**What this task involves:** Every entry here should be copied exactly.

**Given entries:**
Compound, Space group, Functional, Ga–neighbour distance averaged over the 12 closest atoms [Å]
orthorhombic Hf₄Zr₂AlGa intermetallic, "Pmm2, #25", r2SCAN meta-GGA, 3.073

First-principles data

Formula & Symmetry & System & Method & Remark & Surface energy per unit area [J m⁻²] & observed \\
\hline
GaAlN$_2$(1 1 0) slab & P4/mmm & 6.2 Å slab & DFT-PBE & doubtful: it includes the strain energy of another functional's geometry & 0.9 & - \\
HfTiNbN$_3$(1 1 0) slab & I4mm & 6.6 Å slab & MACE-MPA-0 (machine-learned potential) & - & 1.2 & - \\
Pt$_3$Au(0 0 1) slab & C2/c & 9.1 Å slab & DFT-PBE & doubtful: it includes the strain energy of another functional's geometry & 1.1 & - \\
MnSnGe(1 0 0) slab & P4/nmm & 8.6 Å slab & SevenNet-0 (machine-learned potential) & not the ground state & 0.5 & - \\
SnSi$_5$C$_6$(10$\bar{1}$0) slab & P31m & 9.5 Å slab & DFT (LDA) & - & 2.8 & - \\
ruthenia (RuO$_2$) & P4$_2$/mnm & (0 0 1) face, 6.2 Å slab & CHGNet 0.3.0 (machine-learned potential) & - & 1.1 & - \\
SnGeSeTe(11$\bar{2}$0) slab & R3m & 8.4 Å slab & WC & doubtful: it includes the strain energy of another functional's geometry & 0.3 & - \\
epsilon-titanium(II) oxide(10$\bar{1}$0) slab & - & 15.6 Å slab & PET-OMat-S (machine-learned potential) & - & 1.5 & - \\
NbTiN$_2$(10$\bar{1}$0) slab & P$\bar{3}$m1 & 10.1 Å slab & DFT-r2SCAN & doubtful: it includes the strain energy of another functional's geometry & 1.9 & - \\
Sr3Hg2 & P4/mbm & (100) surface, 4.6 Å film & r2SCAN+SOC & doubtful: it includes the strain energy of another functional's geometry & 0.6 & - \\
face-centered cubic elemental ruthenium(1 1 1) slab & - & 8.7 Å slab & DFT-PBEsol & - & 2.8 & - \\
scheelite-type lutetium vanadate(0 0 1) slab & I4$_1$/a & 5.5 Å slab & DFT-PBEsol & - & 0.7 & - \\
Ga$_2$NP(1 0 0) slab & Pmn2$_1$ & 7.0 Å slab & DFT-r2SCAN & doubtful: it includes the strain energy of another functional's geometry & 0.6 & - \\
HfZrC$_2$(1 1 0) slab & P4/mmm & 4.6 Å slab & PET-OMAD-S (machine-learned potential) & - & 1.8 & - \\
RuIr(1 1 0) slab & P4/mmm & 5.7 Å slab & DFT-PBE & - & 3.1 & - \\
HfO2 & Pca21 & (100) surface, 5.2 Å film & DFT-PBEsol & - & 1.4 & - \\
Mg3Sn & Pm-3m & (111) surface, 12.8 Å film & DFT (LDA) & doubtful: it includes the strain energy of another functional's geometry & 0.6 & - \\
rhombohedral Bi & R-3m & (10-11) surface, 11.3 Å film & DFT-PBE & - & 0.3 & Bi (phase not stated): mean surface energy = 0.55 J/m² (523 K, approximate value) \\
AgFeAs(0 0 1) slab & P4/nmm & 6.1 Å slab & revPBE & doubtful: it includes the strain energy of another functional's geometry & 0.5 & - \\
omega-phase zirconium(0001) slab & - & 8.4 Å slab & PET-MAD-S 1.6 (machine-learned potential) & - & 2.2 & Zr (α (hcp), P63/mmc): mean surface energy = 1.9 J/m² \\
Mg$_3$Zn$_2$O$_5$(1 1 0) slab & I4/mmm & 4.2 Å slab & WC & doubtful: it includes the strain energy of another functional's geometry & 1.1 & - \\
NaMo$_3$S$_3$(0001) slab & P6$_3$/m & 11.1 Å slab & WC & doubtful: it includes the strain energy of another functional's geometry & 1.1 & - \\
Li3As & Fm-3m & (110) surface, 19.5 Å film & TPSS & doubtful: it includes the strain energy of another functional's geometry & 0.7 & - \\
silicon(IV) oxide (SiO$_2$) & C222$_1$ & (1 1 0) face, 8.8 Å slab & DFT-PBE & - & 1.5 & SiO2 (phase not stated): mean surface energy = 0.287 J/m² (surface free energy in vacuo) \\
anti-CdCl2-type Cs2O & R-3m & (11-20) surface, 6.2 Å film & optB88-vdW & doubtful: it includes the strain energy of another functional's geometry & 0.4 & - \\
BaSrO2 & P4/mmm & (110) surface, 8.2 Å film & rigid-ion Morse (force field) & - & 0.5 & - \\
MoCr$_2$Si$_6$(0 0 1) slab & C222 & 19.3 Å slab & PET-OMat-S (machine-learned potential) & - & 1.6 & - \\
K3AuGe4 & Pmmn & (100) surface, 13.1 Å film & DFT-r2SCAN & doubtful: it includes the strain energy of another functional's geometry & 0.4 & - \\
Nb2WCN2 & Amm2 & (010) surface, 13.3 Å film & DFT-PBE & - & 2.9 & - \\
MgZnSe$_2$(11$\bar{2}$0) slab & P3m1 & 6.2 Å slab & r2SCAN+D4 & doubtful: it includes the strain energy of another functional's geometry & 0.5 & - \\
YSc2In2N5 & C2/m & (100) surface, 9.5 Å film & DFT-PBEsol & doubtful: it includes the strain energy of another functional's geometry & 2.2 & - \\
Au$_5$CuSn$_6$(10$\bar{1}$0) slab & P$\bar{3}$m1 & 3.7 Å slab & DFT-r2SCAN & doubtful: it includes the strain energy of another functional's geometry & 0.6 & - \\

**Response to the task:**
Compound, Space group, Functional, Ga–neighbour distance averaged over the 12 closest atoms [Å]
orthorhombic Hf₄Zr₂AlGa intermetallic, "Pmm2, #25", r2SCAN meta-GGA, 3.073

First-principles data

Formula & Symmetry & System & Method & Remark & Surface energy per unit area [J m⁻²] & observed \\
\hline
GaAlN$_2$(1 1 0) slab & P4/mmm & 6.2 Å slab & DFT-PBE & doubtful: it includes the strain energy of another functional's geometry & 0.9 & - \\
HfTiNbN$_3$(1 1 0) slab & I4mm & 6.6 Å slab & MACE-MPA-0 (machine-learned potential) & - & 1.2 & - \\
Pt$_3$Au(0 0 1) slab & C2/c & 9.1 Å slab & DFT-PBE & doubtful: it includes the strain energy of another functional's geometry & 1.1 & - \\
MnSnGe(1 0 0) slab & P4/nmm & 8.6 Å slab & SevenNet-0 (machine-learned potential) & not the ground state & 0.5 & - \\
SnSi$_5$C$_6$(10$\bar{1}$0) slab & P31m & 9.5 Å slab & DFT (LDA) & - & 2.8 & - \\
ruthenia (RuO$_2$) & P4$_2$/mnm & (0 0 1) face, 6.2 Å slab & CHGNet 0.3.0 (machine-learned potential) & - & 1.1 & - \\
SnGeSeTe(11$\bar{2}$0) slab & R3m & 8.4 Å slab & WC & doubtful: it includes the strain energy of another functional's geometry & 0.3 & - \\
epsilon-titanium(II) oxide(10$\bar{1}$0) slab & - & 15.6 Å slab & PET-OMat-S (machine-learned potential) & - & 1.5 & - \\
NbTiN$_2$(10$\bar{1}$0) slab & P$\bar{3}$m1 & 10.1 Å slab & DFT-r2SCAN & doubtful: it includes the strain energy of another functional's geometry & 1.9 & - \\
Sr3Hg2 & P4/mbm & (100) surface, 4.6 Å film & r2SCAN+SOC & doubtful: it includes the strain energy of another functional's geometry & 0.6 & - \\
face-centered cubic elemental ruthenium(1 1 1) slab & - & 8.7 Å slab & DFT-PBEsol & - & 2.8 & - \\
scheelite-type lutetium vanadate(0 0 1) slab & I4$_1$/a & 5.5 Å slab & DFT-PBEsol & - & 0.7 & - \\
Ga$_2$NP(1 0 0) slab & Pmn2$_1$ & 7.0 Å slab & DFT-r2SCAN & doubtful: it includes the strain energy of another functional's geometry & 0.6 & - \\
HfZrC$_2$(1 1 0) slab & P4/mmm & 4.6 Å slab & PET-OMAD-S (machine-learned potential) & - & 1.8 & - \\
RuIr(1 1 0) slab & P4/mmm & 5.7 Å slab & DFT-PBE & - & 3.1 & - \\
HfO2 & Pca21 & (100) surface, 5.2 Å film & DFT-PBEsol & - & 1.4 & - \\
Mg3Sn & Pm-3m & (111) surface, 12.8 Å film & DFT (LDA) & doubtful: it includes the strain energy of another functional's geometry & 0.6 & - \\
rhombohedral Bi & R-3m & (10-11) surface, 11.3 Å film & DFT-PBE & - & 0.3 & Bi (phase not stated): mean surface energy = 0.55 J/m² (523 K, approximate value) \\
AgFeAs(0 0 1) slab & P4/nmm & 6.1 Å slab & revPBE & doubtful: it includes the strain energy of another functional's geometry & 0.5 & - \\
omega-phase zirconium(0001) slab & - & 8.4 Å slab & PET-MAD-S 1.6 (machine-learned potential) & - & 2.2 & Zr (α (hcp), P63/mmc): mean surface energy = 1.9 J/m² \\
Mg$_3$Zn$_2$O$_5$(1 1 0) slab & I4/mmm & 4.2 Å slab & WC & doubtful: it includes the strain energy of another functional's geometry & 1.1 & - \\
NaMo$_3$S$_3$(0001) slab & P6$_3$/m & 11.1 Å slab & WC & doubtful: it includes the strain energy of another functional's geometry & 1.1 & - \\
Li3As & Fm-3m & (110) surface, 19.5 Å film & TPSS & doubtful: it includes the strain energy of another functional's geometry & 0.7 & - \\
silicon(IV) oxide (SiO$_2$) & C222$_1$ & (1 1 0) face, 8.8 Å slab & DFT-PBE & - & 1.5 & SiO2 (phase not stated): mean surface energy = 0.287 J/m² (surface free energy in vacuo) \\
anti-CdCl2-type Cs2O & R-3m & (11-20) surface, 6.2 Å film & optB88-vdW & doubtful: it includes the strain energy of another functional's geometry & 0.4 & - \\
BaSrO2 & P4/mmm & (110) surface, 8.2 Å film & rigid-ion Morse (force field) & - & 0.5 & - \\
MoCr$_2$Si$_6$(0 0 1) slab & C222 & 19.3 Å slab & PET-OMat-S (machine-learned potential) & - & 1.6 & - \\
K3AuGe4 & Pmmn & (100) surface, 13.1 Å film & DFT-r2SCAN & doubtful: it includes the strain energy of another functional's geometry & 0.4 & - \\
Nb2WCN2 & Amm2 & (010) surface, 13.3 Å film & DFT-PBE & - & 2.9 & - \\
MgZnSe$_2$(11$\bar{2}$0) slab & P3m1 & 6.2 Å slab & r2SCAN+D4 & doubtful: it includes the strain energy of another functional's geometry & 0.5 & - \\
YSc2In2N5 & C2/m & (100) surface, 9.5 Å film & DFT-PBEsol & doubtful: it includes the strain energy of another functional's geometry & 2.2 & - \\
Au$_5$CuSn$_6$(10$\bar{1}$0) slab & P$\bar{3}$m1 & 3.7 Å slab & DFT-r2SCAN & doubtful: it includes the strain energy of another functional's geometry & 0.6 & - \\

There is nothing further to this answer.